▸ TASK DIRECTIONS: Reproduce exactly, from the line containing "Sc12W16C19 [R3m] was", every line down to the end of the data below.

________________

Approximate values from a learned model

Cd<sub>2</sub>TiS<sub>4</sub> [Pnma, #62] was studied in ML-r²SCAN (remark: without LO-TO splitting), where its highest zone-center phonon equals 446 cm-1.
Zr2VNi [P4/mmm] was studied in ML-r²SCAN, where its bulk modulus equals 116 GPa.
Within ML-r²SCAN+rVV10, the Na<sub>3</sub>In<sub>3</sub>SiTe<sub>4</sub>Se<sub>4</sub> (10-1) surface [Pc, #7] is found to have a surface energy of 0.38 J/m2.
Within ML-r²SCAN+rVV10, the Hg<sub>8</sub>Bi (20-1) surface [C2/m, #12] is found to have a work function of 4.23 eV.
The (001) surface of TlYMnWO6 [P21] was studied in ML-r²SCAN+U, where its ionization potential equals 4.59 eV.
Cs4B9S9 [P-1] was studied in ML-r²SCAN+rVV10, where its electron effective mass equals 1.98 m_e.
Within ML-r²SCAN+rVV10, NH<sub>4</sub>I<sub>3</sub> [Pnma, #62] is found to have a formation energy of -0.33 eV/atom.
Within ML-r²SCAN+U on a learned potential's paths, O migration by the vacancy mechanism in KClO4 [F-43m] (charge: -2, path: the easiest) is found to have a migration barrier of 0.43 eV.
Within ML-r²SCAN+rVV10 with HSE06 band edges, a Co substitutional on Al (CoAl) in Tl<sub>3</sub>AlSe<sub>3</sub> [P2<sub>1</sub>/m, #11] (in the growth that favours it most) (remark: further charges may be stable) is found to have a formation energy with Fermi level in mid gap of 0.42 eV.
Mg<sub>4</sub>Au<sub>2</sub>Zn [R-3m, #166] was studied in ML-r²SCAN, where its bulk modulus equals 69 GPa.
Within ML-HSE06 + spin-orbit coupling, the interface of In<sub>0.1875</sub>Al<sub>0.375</sub>Ga<sub>0.4375</sub>N with AlGaN (25% Al), (0001) orientation, at the in-plane lattice constant of GaN (remark: this method failed a lab check) is found to have an electron barrier from the first layer into the second of 0.40 eV.
Within ML-r²SCAN+rVV10, melt-quenched amorphous SiO<sub>2</sub>-SrO-Al<sub>2</sub>O<sub>3</sub> (34 mol% SrO and 3.1 mol% Al<sub>2</sub>O<sub>3</sub>, balance SiO<sub>2</sub>) (remark: a learned potential made the glass) is found to have a Young's modulus of 64 GPa.
Within ML-r²SCAN+U+rVV10, the Mo–Al antisite pair in Ta<sub>3</sub>Al<sub>4</sub>MoO<sub>20</sub> [P2<sub>1</sub>2<sub>1</sub>2<sub>1</sub>, #19] (charge: 0) is found to have an energy to exchange two nearby atoms of 1.93 eV.
Sc12W16C19 [R3m] was studied in ML-r²SCAN, where its bulk modulus equals 238 GPa.
Within ML-r²SCAN, amorphous Ge79Al21 oxynitride with 57% N (remark: a learned potential made the glass) is found to have a static dielectric constant of 10.2.
Within ML-r²SCAN+rVV10 with HSE06 band edges, Fe(110) on BeAl<sub>2</sub>O<sub>4</sub>(100) is found to have an electron barrier of 4.70 eV.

________________

▸ EXERCISE OUTPUT:
Sc12W16C19 [R3m] was studied in ML-r²SCAN, where its bulk modulus equals 238 GPa.
Within ML-r²SCAN, amorphous Ge79Al21 oxynitride with 57% N (remark: a learned potential made the glass) is found to have a static dielectric constant of 10.2.
Within ML-r²SCAN+rVV10 with HSE06 band edges, Fe(110) on BeAl<sub>2</sub>O<sub>4</sub>(100) is found to have an electron barrier of 4.70 eV.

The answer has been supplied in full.